**WHAT IS REQUIRED**. Look through the listing below, and wherever a line has the string "structures", pull it out.

**MATERIAL SUPPLIED**.
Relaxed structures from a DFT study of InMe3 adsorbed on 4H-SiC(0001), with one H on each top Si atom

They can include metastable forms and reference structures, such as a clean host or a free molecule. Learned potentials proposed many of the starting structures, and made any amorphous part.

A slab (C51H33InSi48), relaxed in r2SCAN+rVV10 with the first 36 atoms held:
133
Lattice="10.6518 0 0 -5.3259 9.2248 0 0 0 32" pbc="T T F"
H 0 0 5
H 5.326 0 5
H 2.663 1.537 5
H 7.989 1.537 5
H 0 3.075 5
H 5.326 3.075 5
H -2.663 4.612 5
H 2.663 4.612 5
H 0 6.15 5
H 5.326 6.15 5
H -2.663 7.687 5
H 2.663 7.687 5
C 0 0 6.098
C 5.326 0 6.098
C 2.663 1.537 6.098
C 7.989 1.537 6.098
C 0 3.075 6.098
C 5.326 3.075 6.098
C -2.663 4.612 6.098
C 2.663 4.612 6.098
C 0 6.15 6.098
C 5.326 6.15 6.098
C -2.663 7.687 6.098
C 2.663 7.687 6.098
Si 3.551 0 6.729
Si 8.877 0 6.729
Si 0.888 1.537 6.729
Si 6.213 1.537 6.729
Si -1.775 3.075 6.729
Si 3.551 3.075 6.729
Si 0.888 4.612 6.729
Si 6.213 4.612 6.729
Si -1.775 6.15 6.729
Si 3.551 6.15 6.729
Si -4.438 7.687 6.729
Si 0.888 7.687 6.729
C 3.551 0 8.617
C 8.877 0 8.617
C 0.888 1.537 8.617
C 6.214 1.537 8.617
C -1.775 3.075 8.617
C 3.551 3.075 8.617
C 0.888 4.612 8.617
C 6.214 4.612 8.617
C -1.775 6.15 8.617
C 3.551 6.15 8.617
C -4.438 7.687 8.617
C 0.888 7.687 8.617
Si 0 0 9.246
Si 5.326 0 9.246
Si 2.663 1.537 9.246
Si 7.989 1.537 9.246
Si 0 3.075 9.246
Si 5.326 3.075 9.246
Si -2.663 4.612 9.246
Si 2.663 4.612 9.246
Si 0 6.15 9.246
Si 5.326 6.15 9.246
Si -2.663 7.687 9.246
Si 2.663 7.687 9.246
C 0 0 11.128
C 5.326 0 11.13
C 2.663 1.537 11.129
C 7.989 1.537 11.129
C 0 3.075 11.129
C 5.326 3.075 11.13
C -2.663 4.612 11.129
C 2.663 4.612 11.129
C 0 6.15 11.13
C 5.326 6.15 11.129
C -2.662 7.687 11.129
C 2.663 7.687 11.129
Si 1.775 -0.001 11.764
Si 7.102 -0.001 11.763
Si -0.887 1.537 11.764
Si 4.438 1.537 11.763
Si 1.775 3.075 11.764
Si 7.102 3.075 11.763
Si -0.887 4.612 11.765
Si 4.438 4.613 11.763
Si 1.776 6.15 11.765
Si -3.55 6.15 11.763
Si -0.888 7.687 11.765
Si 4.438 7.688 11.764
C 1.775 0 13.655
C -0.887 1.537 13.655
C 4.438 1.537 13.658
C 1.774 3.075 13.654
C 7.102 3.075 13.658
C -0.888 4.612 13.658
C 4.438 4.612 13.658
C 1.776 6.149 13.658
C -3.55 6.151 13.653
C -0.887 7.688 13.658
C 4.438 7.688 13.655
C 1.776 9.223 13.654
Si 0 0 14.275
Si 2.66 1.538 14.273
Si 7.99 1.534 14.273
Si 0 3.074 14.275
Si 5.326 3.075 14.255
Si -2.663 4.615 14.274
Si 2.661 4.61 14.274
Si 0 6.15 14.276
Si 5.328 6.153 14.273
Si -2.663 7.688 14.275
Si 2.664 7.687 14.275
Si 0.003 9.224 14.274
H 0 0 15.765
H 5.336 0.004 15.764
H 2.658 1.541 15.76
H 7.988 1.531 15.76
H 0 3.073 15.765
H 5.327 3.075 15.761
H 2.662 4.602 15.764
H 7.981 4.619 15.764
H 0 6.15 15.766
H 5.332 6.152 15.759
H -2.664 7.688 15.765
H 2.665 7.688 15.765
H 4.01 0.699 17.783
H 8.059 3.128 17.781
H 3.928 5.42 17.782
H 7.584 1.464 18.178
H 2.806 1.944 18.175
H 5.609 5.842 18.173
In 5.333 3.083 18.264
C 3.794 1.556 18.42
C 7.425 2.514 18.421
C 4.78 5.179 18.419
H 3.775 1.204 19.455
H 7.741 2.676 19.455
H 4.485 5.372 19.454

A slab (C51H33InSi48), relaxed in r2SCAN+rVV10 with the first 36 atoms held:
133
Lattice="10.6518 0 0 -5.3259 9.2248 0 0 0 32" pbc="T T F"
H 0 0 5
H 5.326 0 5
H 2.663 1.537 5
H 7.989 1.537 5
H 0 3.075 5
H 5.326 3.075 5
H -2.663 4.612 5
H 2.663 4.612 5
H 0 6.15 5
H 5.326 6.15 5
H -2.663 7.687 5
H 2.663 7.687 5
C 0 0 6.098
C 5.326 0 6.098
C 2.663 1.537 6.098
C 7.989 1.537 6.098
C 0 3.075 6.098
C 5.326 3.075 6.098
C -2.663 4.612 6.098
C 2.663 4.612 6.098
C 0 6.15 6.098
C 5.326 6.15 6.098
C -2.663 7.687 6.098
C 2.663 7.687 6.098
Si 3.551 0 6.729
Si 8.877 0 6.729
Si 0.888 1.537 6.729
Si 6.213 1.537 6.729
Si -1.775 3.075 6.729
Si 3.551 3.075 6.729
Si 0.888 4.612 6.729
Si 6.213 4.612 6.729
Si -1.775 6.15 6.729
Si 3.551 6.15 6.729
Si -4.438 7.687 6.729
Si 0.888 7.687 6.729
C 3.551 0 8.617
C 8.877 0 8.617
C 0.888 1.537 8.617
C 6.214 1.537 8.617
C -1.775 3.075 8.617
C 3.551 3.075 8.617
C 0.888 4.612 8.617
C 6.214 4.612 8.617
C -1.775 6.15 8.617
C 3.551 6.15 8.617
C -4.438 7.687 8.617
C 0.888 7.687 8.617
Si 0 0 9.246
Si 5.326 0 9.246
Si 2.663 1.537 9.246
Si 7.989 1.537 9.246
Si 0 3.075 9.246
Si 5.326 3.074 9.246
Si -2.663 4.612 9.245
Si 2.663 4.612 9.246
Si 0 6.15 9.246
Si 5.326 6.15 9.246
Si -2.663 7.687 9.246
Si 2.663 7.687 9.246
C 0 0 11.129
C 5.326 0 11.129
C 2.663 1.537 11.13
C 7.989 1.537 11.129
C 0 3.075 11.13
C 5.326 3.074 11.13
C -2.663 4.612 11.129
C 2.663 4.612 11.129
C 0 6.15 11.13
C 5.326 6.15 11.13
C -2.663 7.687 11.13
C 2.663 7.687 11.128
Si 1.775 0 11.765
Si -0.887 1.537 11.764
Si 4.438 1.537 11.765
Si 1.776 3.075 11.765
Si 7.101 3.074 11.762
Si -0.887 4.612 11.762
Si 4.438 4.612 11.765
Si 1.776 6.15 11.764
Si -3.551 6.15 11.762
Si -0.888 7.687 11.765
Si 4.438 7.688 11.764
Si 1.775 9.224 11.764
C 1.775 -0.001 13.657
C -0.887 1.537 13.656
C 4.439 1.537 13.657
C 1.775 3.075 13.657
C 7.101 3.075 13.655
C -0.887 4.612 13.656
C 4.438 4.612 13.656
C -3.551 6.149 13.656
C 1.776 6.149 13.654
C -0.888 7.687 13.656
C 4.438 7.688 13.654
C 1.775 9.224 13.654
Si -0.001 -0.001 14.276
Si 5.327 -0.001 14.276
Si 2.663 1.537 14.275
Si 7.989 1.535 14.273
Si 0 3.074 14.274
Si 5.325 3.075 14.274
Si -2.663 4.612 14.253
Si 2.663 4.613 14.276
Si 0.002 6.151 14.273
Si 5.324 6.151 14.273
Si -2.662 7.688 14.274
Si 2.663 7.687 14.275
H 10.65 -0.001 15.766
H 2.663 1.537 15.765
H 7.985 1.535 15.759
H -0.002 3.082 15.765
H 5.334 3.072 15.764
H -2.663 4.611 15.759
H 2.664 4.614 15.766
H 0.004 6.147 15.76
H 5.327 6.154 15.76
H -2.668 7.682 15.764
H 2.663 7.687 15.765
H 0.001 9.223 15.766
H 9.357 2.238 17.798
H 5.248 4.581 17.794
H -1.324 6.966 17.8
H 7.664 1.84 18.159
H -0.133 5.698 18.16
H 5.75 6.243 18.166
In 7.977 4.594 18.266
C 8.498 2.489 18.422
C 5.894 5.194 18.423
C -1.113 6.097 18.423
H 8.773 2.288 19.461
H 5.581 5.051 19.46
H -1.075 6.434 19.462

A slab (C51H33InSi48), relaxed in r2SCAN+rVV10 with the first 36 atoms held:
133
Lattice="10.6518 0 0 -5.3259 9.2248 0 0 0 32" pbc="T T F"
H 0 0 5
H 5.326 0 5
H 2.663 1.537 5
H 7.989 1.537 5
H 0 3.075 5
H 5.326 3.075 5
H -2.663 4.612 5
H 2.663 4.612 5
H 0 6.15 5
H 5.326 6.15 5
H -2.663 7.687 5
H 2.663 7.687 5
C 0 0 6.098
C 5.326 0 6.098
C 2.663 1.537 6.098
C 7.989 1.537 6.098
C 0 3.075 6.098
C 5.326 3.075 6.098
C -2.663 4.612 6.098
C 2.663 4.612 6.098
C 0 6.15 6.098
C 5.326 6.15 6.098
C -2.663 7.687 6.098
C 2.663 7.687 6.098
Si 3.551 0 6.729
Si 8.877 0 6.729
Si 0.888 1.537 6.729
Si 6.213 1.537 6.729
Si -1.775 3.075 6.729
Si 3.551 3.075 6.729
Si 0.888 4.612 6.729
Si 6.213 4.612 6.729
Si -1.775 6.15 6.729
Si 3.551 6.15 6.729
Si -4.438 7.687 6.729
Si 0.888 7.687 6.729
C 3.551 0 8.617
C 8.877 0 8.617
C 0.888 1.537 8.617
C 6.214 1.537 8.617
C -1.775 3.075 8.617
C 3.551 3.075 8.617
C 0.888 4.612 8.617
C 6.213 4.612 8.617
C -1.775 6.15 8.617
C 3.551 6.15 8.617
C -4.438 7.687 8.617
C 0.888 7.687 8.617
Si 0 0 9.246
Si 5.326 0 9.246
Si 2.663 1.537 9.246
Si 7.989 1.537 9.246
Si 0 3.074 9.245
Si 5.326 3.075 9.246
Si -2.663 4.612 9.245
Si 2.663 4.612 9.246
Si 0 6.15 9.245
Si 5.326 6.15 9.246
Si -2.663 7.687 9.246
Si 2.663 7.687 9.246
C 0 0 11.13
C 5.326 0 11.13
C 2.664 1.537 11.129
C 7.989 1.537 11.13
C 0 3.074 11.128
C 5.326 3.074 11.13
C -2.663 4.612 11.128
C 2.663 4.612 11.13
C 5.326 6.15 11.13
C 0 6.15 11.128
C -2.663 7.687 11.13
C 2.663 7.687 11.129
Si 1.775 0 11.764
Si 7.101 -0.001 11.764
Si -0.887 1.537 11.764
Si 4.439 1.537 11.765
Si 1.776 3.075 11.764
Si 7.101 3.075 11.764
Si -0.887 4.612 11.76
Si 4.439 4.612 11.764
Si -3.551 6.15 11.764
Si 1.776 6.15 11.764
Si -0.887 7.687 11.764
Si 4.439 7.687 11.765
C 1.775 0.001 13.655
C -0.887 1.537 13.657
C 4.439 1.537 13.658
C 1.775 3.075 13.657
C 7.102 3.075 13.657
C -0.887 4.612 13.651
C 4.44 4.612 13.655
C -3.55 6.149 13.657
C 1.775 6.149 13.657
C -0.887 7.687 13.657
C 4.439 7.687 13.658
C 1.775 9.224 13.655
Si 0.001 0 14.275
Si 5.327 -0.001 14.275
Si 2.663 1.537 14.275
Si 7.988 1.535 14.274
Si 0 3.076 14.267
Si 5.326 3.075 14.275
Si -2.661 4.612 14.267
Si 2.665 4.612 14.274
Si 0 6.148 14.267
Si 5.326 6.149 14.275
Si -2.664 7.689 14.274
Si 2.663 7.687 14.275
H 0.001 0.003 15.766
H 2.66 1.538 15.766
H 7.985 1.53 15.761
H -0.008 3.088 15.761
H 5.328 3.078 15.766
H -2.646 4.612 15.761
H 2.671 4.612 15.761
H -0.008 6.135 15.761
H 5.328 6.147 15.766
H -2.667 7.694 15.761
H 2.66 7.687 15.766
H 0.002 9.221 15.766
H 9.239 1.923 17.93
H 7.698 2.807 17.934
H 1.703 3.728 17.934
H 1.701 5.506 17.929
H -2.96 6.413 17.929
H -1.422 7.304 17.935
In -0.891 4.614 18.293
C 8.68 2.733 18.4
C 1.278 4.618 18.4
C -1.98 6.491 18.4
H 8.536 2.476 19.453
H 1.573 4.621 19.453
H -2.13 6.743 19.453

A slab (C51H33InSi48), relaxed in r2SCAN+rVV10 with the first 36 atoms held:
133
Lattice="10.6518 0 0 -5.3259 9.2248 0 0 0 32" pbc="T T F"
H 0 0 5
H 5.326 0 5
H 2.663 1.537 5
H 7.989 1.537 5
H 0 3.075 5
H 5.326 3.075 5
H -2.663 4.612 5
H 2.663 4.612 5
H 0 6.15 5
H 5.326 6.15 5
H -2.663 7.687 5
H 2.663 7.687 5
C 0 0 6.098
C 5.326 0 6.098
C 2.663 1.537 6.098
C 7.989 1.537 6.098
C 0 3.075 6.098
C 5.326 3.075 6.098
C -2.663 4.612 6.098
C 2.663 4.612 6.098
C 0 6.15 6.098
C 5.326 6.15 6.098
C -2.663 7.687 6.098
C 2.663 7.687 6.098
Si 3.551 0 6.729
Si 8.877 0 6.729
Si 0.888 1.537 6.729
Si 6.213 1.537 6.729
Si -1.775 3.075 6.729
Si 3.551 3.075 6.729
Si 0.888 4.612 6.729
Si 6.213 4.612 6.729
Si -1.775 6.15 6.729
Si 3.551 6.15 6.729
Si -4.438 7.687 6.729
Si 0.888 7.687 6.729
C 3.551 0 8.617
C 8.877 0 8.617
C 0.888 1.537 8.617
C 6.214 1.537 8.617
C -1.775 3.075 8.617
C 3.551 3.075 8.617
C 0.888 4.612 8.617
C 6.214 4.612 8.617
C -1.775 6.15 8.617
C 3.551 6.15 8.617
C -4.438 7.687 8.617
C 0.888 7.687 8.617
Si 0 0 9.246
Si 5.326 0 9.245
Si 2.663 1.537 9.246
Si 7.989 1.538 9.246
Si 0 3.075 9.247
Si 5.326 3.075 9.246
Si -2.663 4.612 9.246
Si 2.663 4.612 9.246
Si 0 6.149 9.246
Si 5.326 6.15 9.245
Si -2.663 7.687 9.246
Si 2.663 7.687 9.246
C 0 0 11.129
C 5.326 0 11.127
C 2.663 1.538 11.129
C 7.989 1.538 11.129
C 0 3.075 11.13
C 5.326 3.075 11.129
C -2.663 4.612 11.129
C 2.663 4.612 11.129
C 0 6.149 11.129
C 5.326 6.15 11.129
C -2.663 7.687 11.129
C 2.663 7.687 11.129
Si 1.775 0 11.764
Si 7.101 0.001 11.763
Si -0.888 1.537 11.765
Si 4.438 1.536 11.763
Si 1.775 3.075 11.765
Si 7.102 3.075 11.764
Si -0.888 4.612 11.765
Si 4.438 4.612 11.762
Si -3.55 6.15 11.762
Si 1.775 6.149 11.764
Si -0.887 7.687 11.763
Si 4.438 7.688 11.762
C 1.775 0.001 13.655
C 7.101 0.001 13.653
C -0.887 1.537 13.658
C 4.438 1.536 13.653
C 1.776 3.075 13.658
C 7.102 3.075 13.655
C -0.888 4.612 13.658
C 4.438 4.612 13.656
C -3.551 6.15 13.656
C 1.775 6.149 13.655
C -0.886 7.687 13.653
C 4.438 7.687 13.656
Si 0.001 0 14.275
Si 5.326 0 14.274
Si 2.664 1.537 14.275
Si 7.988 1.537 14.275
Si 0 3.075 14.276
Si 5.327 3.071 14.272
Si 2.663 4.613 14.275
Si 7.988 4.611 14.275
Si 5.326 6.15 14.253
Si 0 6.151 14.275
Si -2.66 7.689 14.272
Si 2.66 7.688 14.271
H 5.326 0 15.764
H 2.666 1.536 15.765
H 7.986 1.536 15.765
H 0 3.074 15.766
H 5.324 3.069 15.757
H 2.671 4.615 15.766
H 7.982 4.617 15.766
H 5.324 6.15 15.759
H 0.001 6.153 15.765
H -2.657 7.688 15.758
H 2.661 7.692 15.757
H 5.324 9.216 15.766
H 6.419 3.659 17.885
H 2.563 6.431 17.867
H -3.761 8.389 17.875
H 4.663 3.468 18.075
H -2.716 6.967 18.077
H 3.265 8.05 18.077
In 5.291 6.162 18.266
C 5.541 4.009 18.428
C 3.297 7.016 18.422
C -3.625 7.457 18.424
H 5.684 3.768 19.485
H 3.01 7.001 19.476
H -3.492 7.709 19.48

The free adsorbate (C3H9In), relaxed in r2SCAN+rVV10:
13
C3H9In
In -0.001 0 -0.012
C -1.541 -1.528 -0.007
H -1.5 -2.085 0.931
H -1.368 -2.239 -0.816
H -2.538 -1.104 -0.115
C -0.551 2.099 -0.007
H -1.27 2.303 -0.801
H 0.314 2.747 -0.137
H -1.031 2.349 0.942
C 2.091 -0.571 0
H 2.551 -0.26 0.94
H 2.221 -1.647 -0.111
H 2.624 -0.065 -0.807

**SOLUTION**.
Relaxed structures from a DFT study of InMe3 adsorbed on 4H-SiC(0001), with one H on each top Si atom
They can include metastable forms and reference structures, such as a clean host or a free molecule. Learned potentials proposed many of the starting structures, and made any amorphous part.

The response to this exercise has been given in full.